The data must be returned exactly. No line may be left out.
═════ Information given ═════
At the r²SCAN+rVV10 level, C27H34N6RuSi3 [R3] shows a H–C nearest-neighbor distance of 1.08 Å, a N–C nearest-neighbor distance of 1.34 Å, a first-neighbor distance r(C–C) of 1.38 Å, a H–Ru nearest-neighbor distance of 1.56 Å and a N–Si nearest-neighbor distance of 1.83 Å.

At the r2SCAN level, Rb2BiTeO6 [R-3m] shows a Te–O nearest-neighbor distance of 1.94 Å, a Bi–O nearest-neighbor distance of 2.19 Å and a Rb–O nearest-neighbor distance of 2.86 Å.

At the r2SCAN level, Ag2Cr3NbS8 [P2/m] shows a Cr–S nearest-neighbor distance of 2.38 Å, a Nb–S nearest-neighbor distance of 2.47 Å and an Ag–S nearest-neighbor distance of 2.51 Å.

According to r2SCAN, Lu2Nb2O7 [Fd-3m] has a Nb–O nearest-neighbor distance of 2.05 Å and a Lu–O nearest-neighbor distance of 2.21 Å.

At the r2SCAN level, Ce4O4Se3 [C2/m] shows a Ce–O nearest-neighbor distance of 2.33 Å and a first-neighbor distance r(Se–Se) of 2.80 Å.

At the r²SCAN+rVV10 level, Cs3NpPu3Te8 [R-3m] shows a Np–Te nearest-neighbor distance of 3.08 Å, a Pu–Te nearest-neighbor distance of 3.14 Å and a Cs–Te nearest-neighbor distance of 3.80 Å.

According to r²SCAN+U+rVV10, RbZnMnCl5 [C2/c] has a Zn–Cl nearest-neighbor distance of 2.26 Å, a Mn–Cl nearest-neighbor distance of 2.42 Å and a Rb–Cl nearest-neighbor distance of 3.17 Å.

At the r2SCAN level, Mg2CoSn2 [C2/c] shows a Co–Sn nearest-neighbor distance of 2.51 Å and a Mg–Co nearest-neighbor distance of 2.73 Å.

According to r²SCAN+rVV10, Sr3CeTh2P6 [C2/m] has a Ce–P nearest-neighbor distance of 2.88 Å, a Th–P nearest-neighbor distance of 2.91 Å and a Sr–P nearest-neighbor distance of 3.11 Å.

At the r2SCAN level, HfNbSn [P4/nmm] shows a first-neighbor distance r(Nb–Nb) of 2.82 Å, a Nb–Sn nearest-neighbor distance of 2.89 Å and a Hf–Sn nearest-neighbor distance of 2.91 Å.

According to r²SCAN+rVV10, Cs2NaLiTe2 [P-4m2] has a Li–Te nearest-neighbor distance of 3.03 Å, a Na–Te nearest-neighbor distance of 3.03 Å and a Cs–Na nearest-neighbor distance of 3.86 Å.

At the r²SCAN+rVV10 level, SrAl4Te7 [Pmn21] shows an Al–Te nearest-neighbor distance of 2.59 Å and a Sr–Te nearest-neighbor distance of 3.32 Å.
═════
**Exercise response:**
At the r²SCAN+rVV10 level, C27H34N6RuSi3 [R3] shows a H–C nearest-neighbor distance of 1.08 Å, a N–C nearest-neighbor distance of 1.34 Å, a first-neighbor distance r(C–C) of 1.38 Å, a H–Ru nearest-neighbor distance of 1.56 Å and a N–Si nearest-neighbor distance of 1.83 Å.

At the r2SCAN level, Rb2BiTeO6 [R-3m] shows a Te–O nearest-neighbor distance of 1.94 Å, a Bi–O nearest-neighbor distance of 2.19 Å and a Rb–O nearest-neighbor distance of 2.86 Å.

At the r2SCAN level, Ag2Cr3NbS8 [P2/m] shows a Cr–S nearest-neighbor distance of 2.38 Å, a Nb–S nearest-neighbor distance of 2.47 Å and an Ag–S nearest-neighbor distance of 2.51 Å.

According to r2SCAN, Lu2Nb2O7 [Fd-3m] has a Nb–O nearest-neighbor distance of 2.05 Å and a Lu–O nearest-neighbor distance of 2.21 Å.

At the r2SCAN level, Ce4O4Se3 [C2/m] shows a Ce–O nearest-neighbor distance of 2.33 Å and a first-neighbor distance r(Se–Se) of 2.80 Å.

At the r²SCAN+rVV10 level, Cs3NpPu3Te8 [R-3m] shows a Np–Te nearest-neighbor distance of 3.08 Å, a Pu–Te nearest-neighbor distance of 3.14 Å and a Cs–Te nearest-neighbor distance of 3.80 Å.

According to r²SCAN+U+rVV10, RbZnMnCl5 [C2/c] has a Zn–Cl nearest-neighbor distance of 2.26 Å, a Mn–Cl nearest-neighbor distance of 2.42 Å and a Rb–Cl nearest-neighbor distance of 3.17 Å.

At the r2SCAN level, Mg2CoSn2 [C2/c] shows a Co–Sn nearest-neighbor distance of 2.51 Å and a Mg–Co nearest-neighbor distance of 2.73 Å.

According to r²SCAN+rVV10, Sr3CeTh2P6 [C2/m] has a Ce–P nearest-neighbor distance of 2.88 Å, a Th–P nearest-neighbor distance of 2.91 Å and a Sr–P nearest-neighbor distance of 3.11 Å.

At the r2SCAN level, HfNbSn [P4/nmm] shows a first-neighbor distance r(Nb–Nb) of 2.82 Å, a Nb–Sn nearest-neighbor distance of 2.89 Å and a Hf–Sn nearest-neighbor distance of 2.91 Å.

According to r²SCAN+rVV10, Cs2NaLiTe2 [P-4m2] has a Li–Te nearest-neighbor distance of 3.03 Å, a Na–Te nearest-neighbor distance of 3.03 Å and a Cs–Na nearest-neighbor distance of 3.86 Å.

At the r²SCAN+rVV10 level, SrAl4Te7 [Pmn21] shows an Al–Te nearest-neighbor distance of 2.59 Å and a Sr–Te nearest-neighbor distance of 3.32 Å.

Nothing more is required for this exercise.